--- What is needed ---
The lines to be set down run from the line containing "- Hf3Sc3Ru4Ga2 in" through the final line of the data below; print them exactly and print nothing else.

Entries taken from a collection:
:::

Task: estimate the DFT-r2SCAN result for the point defect H(i)^{×} in MgCu2O4 (I4_1/amd) (28-atom supercell) (remark: doubtful: the moment doesn't fit the electron count, so bands are partly filled on this k-mesh).
Answer: net spin magnetisation per cell 0.725 Bohr magnetons and highest spin moment of any atom 0.300 Bohr magnetons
- Cu4RhTa in F-43m, no. 216: r²SCAN N(E) within ~0.4 eV of EF 0.385 states/eV per atom
- beta1-AlCu3 in Fm-3m, no. 225, Hf incorporated on the Al sublattice (Hf_Al), 1 in 8: r²SCAN N(E) within ~0.4 eV of EF 0.308 states/eV per atom
- Ni2HfB2 in I4/mmm, no. 139, Ti incorporated on the Hf sublattice (Ti_Hf), 1 in 5: PBEsol N(E) within ~0.4 eV of EF 0.548 states/eV per atom
- Y4Au3Al in Pmm2, Cd substituting for Au (site 1 of 3), 1 in 12: HSE06 N(E) within ~0.4 eV of EF 0.654 states/eV per atom
- Zn4AuRh3 in Pmmm, no. 47, Ag incorporated on the Au sublattice (Ag_Au), 1 in 4: PBEsol N(E) within ~0.4 eV of EF 0.365 states/eV per atom
- Sc3Co2Ga in P4/mmm, Ni substituting for Co, 1 in 8: PBEsol N(E) within ~0.4 eV of EF 0.590 states/eV per atom, spin polarization P close to the Fermi level 6.16 %, cell spin magnetic moment 2.176 μB, highest spin moment of any atom 0.606 μB
- Ni4La2GeP3 in Cmm2, no. 35: AM05 N(E) within ~0.4 eV of EF 0.544 states/eV per atom
- Mo4TaS6Se4 in Cm, no. 8, Bi incorporated on the Se sublattice (Bi_Se) (site 2 of 4), 1 in 8: r²SCAN N(E) within ~0.4 eV of EF 0.309 states/eV per atom
- La3MgO in Pm-3m, no. 221, neutral Mg-on-La antisite (Mg_La), 40-atom cell: HSE06 N(E) within ~0.4 eV of EF 0.681 states/eV per atom
- InPdSr in Pnma, no. 62, Pt incorporated on the Pd sublattice (Pt_Pd), 1 in 8: r²SCAN N(E) within ~0.4 eV of EF 0.500 states/eV per atom
- Hf3Sc3Ru4Ga2 in I4/mmm: rev-vdW-DF2 N(E) within ~0.4 eV of EF 0.345 states/eV per atom
- Sc4B7C in Pmm2, no. 25, middle pair: MS-B86bl N(E) within ~0.4 eV of EF 0.269 states/eV per atom, defect–defect interaction energy (negative if attractive) 0.121 eV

:::

--- Final answer ---
- Hf3Sc3Ru4Ga2 in I4/mmm: rev-vdW-DF2 N(E) within ~0.4 eV of EF 0.345 states/eV per atom
- Sc4B7C in Pmm2, no. 25, middle pair: MS-B86bl N(E) within ~0.4 eV of EF 0.269 states/eV per atom, defect–defect interaction energy (negative if attractive) 0.121 eV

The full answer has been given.